Requirement:
Your output must be the line containing "At the r2SCAN+rVV10//rev-vdW-DF2 level, the dissociation" followed by every later line in the entries below, all copied exactly.

◆ ◆ ◆ ◆ ◆ ◆ ◆

First-principles data

According to RPBE//rev-vdW-DF2, *CH2C(O)CHC(CH2)O → *CH2C(O)CHC(CH)O + *H over Pt(111) has an activation barrier relative to the adsorbed reactant of 0.68 eV.

According to rev-vdW-DF2, the dissociation of Ta(CH3)3Cl* into Ta(CH3)3* and Cl* on N-terminated ε-TaN(10-11) (remark: this method missed its lab check) has an activation barrier relative to the adsorbed reactant of 0.09 eV.

According to optB88-vdW//rev-vdW-DF2, Ru(10-15): cyclo[C(CH2CH3)(O)CCCHCH]* → cyclo[C(CH2CH3)(O)CCCCH]* + H* (remark: the same calculation in rev-vdW-DF2 missed its lab check) has an activation barrier relative to the adsorbed reactant of 0.85 eV.

At the r2SCAN+rVV10//rev-vdW-DF2 level, the surface reaction Si2* → 2 Si* over the Al-terminated (110) plane of Al3Ti (remark: the same calculation in rev-vdW-DF2 missed its lab check) shows an activation barrier relative to the adsorbed reactant of 0.29 eV.

At the r2SCAN+rVV10//rev-vdW-DF2 level, *SiICH3 → *CH3 + *SiI on the Si-terminated (112) facet of tetragonal-phase MoSi2 (remark: the same calculation in rev-vdW-DF2 missed its lab check; the surface itself rearranges) shows an activation barrier relative to the adsorbed reactant of 1.23 eV.

According to r2SCAN+rVV10//rev-vdW-DF2, the dissociation step *Al(CH2CHCH2)(C2H5)2 → *Al(C2H5)2 + *CH2CHCH2 on the (110) facet of IrAl terminated by both Al and Ir (remark: the same calculation in rev-vdW-DF2 missed its lab check) has an activation barrier relative to the adsorbed reactant of 0.40 eV and an ETS relative to the gas-phase reactant of -2.99 eV.

According to r2SCAN+rVV10//rev-vdW-DF2, the reaction CH3CCH* → CH3CC* + H* on Al/Ni-terminated NiAl(110) precovered with 12.8 Al per nm² (0.94 nm² cell) (remark: the same calculation in rev-vdW-DF2 missed its lab check on clean surfaces' barriers) has an activation barrier relative to the adsorbed reactant of 2.12 eV, a reverse reaction barrier with respect to separately adsorbed products of 1.19 eV, an ETS relative to the gas-phase reactant of 0.05 eV and a transition-state destabilisation relative to the clean surface, both energies referenced to the gas (positive = less stable) of 1.03 eV.

According to RPBE//rev-vdW-DF2, the reaction WOCl* → WO* + Cl* on Si-terminated tetragonal WSi2(112) has an activation barrier relative to the adsorbed reactant of 0.54 eV.

According to optB88-vdW//rev-vdW-DF2, the reaction IrO(MeCp)* → IrO* + (MeCp)* on Ir(211) (remark: the same calculation in rev-vdW-DF2 missed its lab check) has an activation barrier relative to the adsorbed reactant of 0.30 eV.

At the optB88-vdW//rev-vdW-DF2 level, SiO* → O* + Si* on the Si-terminated (10-12) surface of TaSi2 (remark: the same calculation in rev-vdW-DF2 missed its lab check) shows an activation barrier relative to the adsorbed reactant of 0.38 eV and an ETS relative to the gas-phase reactant of -2.20 eV.

According to rev-vdW-DF2, *SiH2Cl2 → *SiHCl2 + *H over Cu(111) (remark: this method missed its lab check) has an activation barrier relative to the adsorbed reactant of 0.03 eV and an ETS relative to the gas-phase reactant of -0.41 eV.

According to r2SCAN+rVV10//rev-vdW-DF2, the reaction SiBr* → Br* + Si* on Si-terminated HfSi(210) (axes b < c < a) (remark: the same calculation in rev-vdW-DF2 missed its lab check) has an activation barrier relative to the adsorbed reactant of 0.12 eV.

According to RPBE//rev-vdW-DF2, the decomposition of surface-bound MoO2Br2 to surface-bound MoO2Br and Br on Mo(110) with 7.1 coadsorbed CH3 per nm² (surface cell area 1.12 nm²) (remark: only an estimate, as no saddle converged) has an activation barrier relative to the adsorbed reactant of 0.52 eV, an ETS relative to the gas-phase reactant of 0.04 eV and a transition-state destabilisation relative to the clean surface, both energies referenced to the gas (positive = less stable) of 3.11 eV.

At the optB88-vdW//rev-vdW-DF2 level, the reaction CH3CCCCH3* → CH3CCCCH2* + H* on Al/Rh-terminated RhAl(110) (remark: the same calculation in rev-vdW-DF2 missed its lab check) shows an activation barrier relative to the adsorbed reactant of 0.82 eV.

At the r2SCAN+rVV10//rev-vdW-DF2 level, the dissociation step *CCCCC → *CCC + *C2 on the (110) facet of CoAl terminated by both Al and Co (remark: the same calculation in rev-vdW-DF2 missed its lab check; the energy of spin polarization is rev-vdW-DF2's; the slab's lower magnetic state isn't used) shows an activation barrier relative to the adsorbed reactant of 1.37 eV.

At the optB88-vdW//rev-vdW-DF2 level, cleavage of hydrogen from surface-bound SiHI, with SiI and H both staying adsorbed, on Mo5Si3(110) terminated by silicon (remark: the same calculation in rev-vdW-DF2 missed its lab check) shows an activation barrier relative to the adsorbed reactant of 0.63 eV.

◆ ◆ ◆ ◆ ◆ ◆ ◆

Solution to this task:
At the r2SCAN+rVV10//rev-vdW-DF2 level, the dissociation step *CCCCC → *CCC + *C2 on the (110) facet of CoAl terminated by both Al and Co (remark: the same calculation in rev-vdW-DF2 missed its lab check; the energy of spin polarization is rev-vdW-DF2's; the slab's lower magnetic state isn't used) shows an activation barrier relative to the adsorbed reactant of 1.37 eV.

At the optB88-vdW//rev-vdW-DF2 level, cleavage of hydrogen from surface-bound SiHI, with SiI and H both staying adsorbed, on Mo5Si3(110) terminated by silicon (remark: the same calculation in rev-vdW-DF2 missed its lab check) shows an activation barrier relative to the adsorbed reactant of 0.63 eV.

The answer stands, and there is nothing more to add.